Exercise prompt:
Identify all lines below that hold "each" and collect them.

Material to process:
-*-*-

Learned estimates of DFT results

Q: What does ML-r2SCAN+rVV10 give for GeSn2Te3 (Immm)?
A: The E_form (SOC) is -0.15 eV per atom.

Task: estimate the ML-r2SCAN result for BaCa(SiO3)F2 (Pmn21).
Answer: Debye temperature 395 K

-*-*-

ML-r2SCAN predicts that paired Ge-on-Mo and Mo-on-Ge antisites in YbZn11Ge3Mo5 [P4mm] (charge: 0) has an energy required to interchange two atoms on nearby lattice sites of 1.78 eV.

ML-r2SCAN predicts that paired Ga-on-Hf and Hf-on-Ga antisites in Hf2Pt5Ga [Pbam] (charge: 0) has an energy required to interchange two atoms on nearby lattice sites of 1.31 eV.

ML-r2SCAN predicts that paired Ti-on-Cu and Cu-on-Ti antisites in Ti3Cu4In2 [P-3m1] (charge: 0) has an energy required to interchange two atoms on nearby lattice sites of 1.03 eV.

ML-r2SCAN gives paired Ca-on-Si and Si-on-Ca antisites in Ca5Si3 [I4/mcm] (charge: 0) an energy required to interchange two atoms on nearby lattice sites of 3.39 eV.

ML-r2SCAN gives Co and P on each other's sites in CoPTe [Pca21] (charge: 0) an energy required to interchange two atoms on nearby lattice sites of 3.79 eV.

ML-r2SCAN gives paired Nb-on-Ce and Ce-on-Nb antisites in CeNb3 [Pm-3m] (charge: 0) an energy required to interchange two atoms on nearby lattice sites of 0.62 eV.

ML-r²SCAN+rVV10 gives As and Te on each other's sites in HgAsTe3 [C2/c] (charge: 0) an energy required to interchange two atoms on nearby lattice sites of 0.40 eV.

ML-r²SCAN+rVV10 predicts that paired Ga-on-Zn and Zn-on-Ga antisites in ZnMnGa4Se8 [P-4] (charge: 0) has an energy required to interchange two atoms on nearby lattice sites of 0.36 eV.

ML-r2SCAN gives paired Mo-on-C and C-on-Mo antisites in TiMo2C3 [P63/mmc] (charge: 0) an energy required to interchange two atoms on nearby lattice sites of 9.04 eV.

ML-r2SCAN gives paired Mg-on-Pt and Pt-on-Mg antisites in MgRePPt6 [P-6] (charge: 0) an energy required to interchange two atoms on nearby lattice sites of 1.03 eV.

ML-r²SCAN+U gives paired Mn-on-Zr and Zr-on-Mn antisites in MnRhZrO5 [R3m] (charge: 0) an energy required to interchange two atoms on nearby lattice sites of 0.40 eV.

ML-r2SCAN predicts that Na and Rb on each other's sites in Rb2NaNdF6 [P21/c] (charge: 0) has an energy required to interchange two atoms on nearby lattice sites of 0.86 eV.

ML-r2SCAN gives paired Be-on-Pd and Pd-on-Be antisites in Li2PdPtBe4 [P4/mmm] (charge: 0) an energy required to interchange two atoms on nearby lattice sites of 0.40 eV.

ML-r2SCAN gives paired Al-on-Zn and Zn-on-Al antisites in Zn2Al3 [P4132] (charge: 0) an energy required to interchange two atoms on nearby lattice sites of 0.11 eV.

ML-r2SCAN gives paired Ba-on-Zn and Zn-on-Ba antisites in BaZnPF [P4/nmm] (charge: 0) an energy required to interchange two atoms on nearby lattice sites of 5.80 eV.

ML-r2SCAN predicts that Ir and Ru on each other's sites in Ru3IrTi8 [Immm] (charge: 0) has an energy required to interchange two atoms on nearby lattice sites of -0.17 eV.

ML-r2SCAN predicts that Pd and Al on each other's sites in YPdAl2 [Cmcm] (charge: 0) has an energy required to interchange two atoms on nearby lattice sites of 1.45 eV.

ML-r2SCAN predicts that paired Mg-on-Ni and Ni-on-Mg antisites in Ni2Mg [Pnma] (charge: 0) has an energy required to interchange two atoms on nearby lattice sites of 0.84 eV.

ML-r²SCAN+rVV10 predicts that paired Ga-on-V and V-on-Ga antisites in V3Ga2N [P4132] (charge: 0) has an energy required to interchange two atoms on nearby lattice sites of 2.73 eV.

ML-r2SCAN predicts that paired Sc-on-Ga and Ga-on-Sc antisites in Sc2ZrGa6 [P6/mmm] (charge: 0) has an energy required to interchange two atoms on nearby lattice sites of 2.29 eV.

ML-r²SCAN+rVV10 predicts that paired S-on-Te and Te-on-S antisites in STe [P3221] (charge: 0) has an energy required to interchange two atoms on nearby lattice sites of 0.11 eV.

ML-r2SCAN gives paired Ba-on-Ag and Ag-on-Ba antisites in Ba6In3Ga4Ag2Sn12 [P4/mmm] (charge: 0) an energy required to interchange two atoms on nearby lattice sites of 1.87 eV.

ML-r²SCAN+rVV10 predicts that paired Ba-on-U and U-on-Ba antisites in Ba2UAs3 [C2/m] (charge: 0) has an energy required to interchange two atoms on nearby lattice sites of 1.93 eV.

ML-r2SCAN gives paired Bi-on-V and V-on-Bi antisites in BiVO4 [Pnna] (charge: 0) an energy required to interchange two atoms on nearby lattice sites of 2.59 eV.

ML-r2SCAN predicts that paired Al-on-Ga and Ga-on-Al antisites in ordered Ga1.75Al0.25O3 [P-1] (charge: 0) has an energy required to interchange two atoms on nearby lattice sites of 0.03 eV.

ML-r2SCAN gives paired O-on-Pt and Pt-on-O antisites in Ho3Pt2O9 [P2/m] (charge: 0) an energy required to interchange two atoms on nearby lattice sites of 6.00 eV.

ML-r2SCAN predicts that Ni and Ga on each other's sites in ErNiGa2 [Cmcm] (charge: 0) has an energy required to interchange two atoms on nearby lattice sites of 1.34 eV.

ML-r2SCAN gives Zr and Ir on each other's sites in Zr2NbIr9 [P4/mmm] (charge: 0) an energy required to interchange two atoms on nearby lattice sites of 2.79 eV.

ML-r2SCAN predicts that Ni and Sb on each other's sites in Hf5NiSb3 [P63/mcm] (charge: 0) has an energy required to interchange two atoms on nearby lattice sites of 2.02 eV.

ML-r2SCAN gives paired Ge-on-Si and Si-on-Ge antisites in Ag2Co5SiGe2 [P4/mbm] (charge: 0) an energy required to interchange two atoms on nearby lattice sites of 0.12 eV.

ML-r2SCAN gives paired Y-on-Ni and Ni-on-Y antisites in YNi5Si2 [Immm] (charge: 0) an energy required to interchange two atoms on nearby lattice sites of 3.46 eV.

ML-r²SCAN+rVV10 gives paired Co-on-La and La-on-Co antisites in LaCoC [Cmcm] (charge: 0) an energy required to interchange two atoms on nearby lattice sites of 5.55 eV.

-*-*-

Exercise result:
ML-r2SCAN gives Co and P on each other's sites in CoPTe [Pca21] (charge: 0) an energy required to interchange two atoms on nearby lattice sites of 3.79 eV.
ML-r²SCAN+rVV10 gives As and Te on each other's sites in HgAsTe3 [C2/c] (charge: 0) an energy required to interchange two atoms on nearby lattice sites of 0.40 eV.
ML-r2SCAN predicts that Na and Rb on each other's sites in Rb2NaNdF6 [P21/c] (charge: 0) has an energy required to interchange two atoms on nearby lattice sites of 0.86 eV.
ML-r2SCAN predicts that Ir and Ru on each other's sites in Ru3IrTi8 [Immm] (charge: 0) has an energy required to interchange two atoms on nearby lattice sites of -0.17 eV.
ML-r2SCAN predicts that Pd and Al on each other's sites in YPdAl2 [Cmcm] (charge: 0) has an energy required to interchange two atoms on nearby lattice sites of 1.45 eV.
ML-r2SCAN predicts that Ni and Ga on each other's sites in ErNiGa2 [Cmcm] (charge: 0) has an energy required to interchange two atoms on nearby lattice sites of 1.34 eV.
ML-r2SCAN gives Zr and Ir on each other's sites in Zr2NbIr9 [P4/mmm] (charge: 0) an energy required to interchange two atoms on nearby lattice sites of 2.79 eV.
ML-r2SCAN predicts that Ni and Sb on each other's sites in Hf5NiSb3 [P63/mcm] (charge: 0) has an energy required to interchange two atoms on nearby lattice sites of 2.02 eV.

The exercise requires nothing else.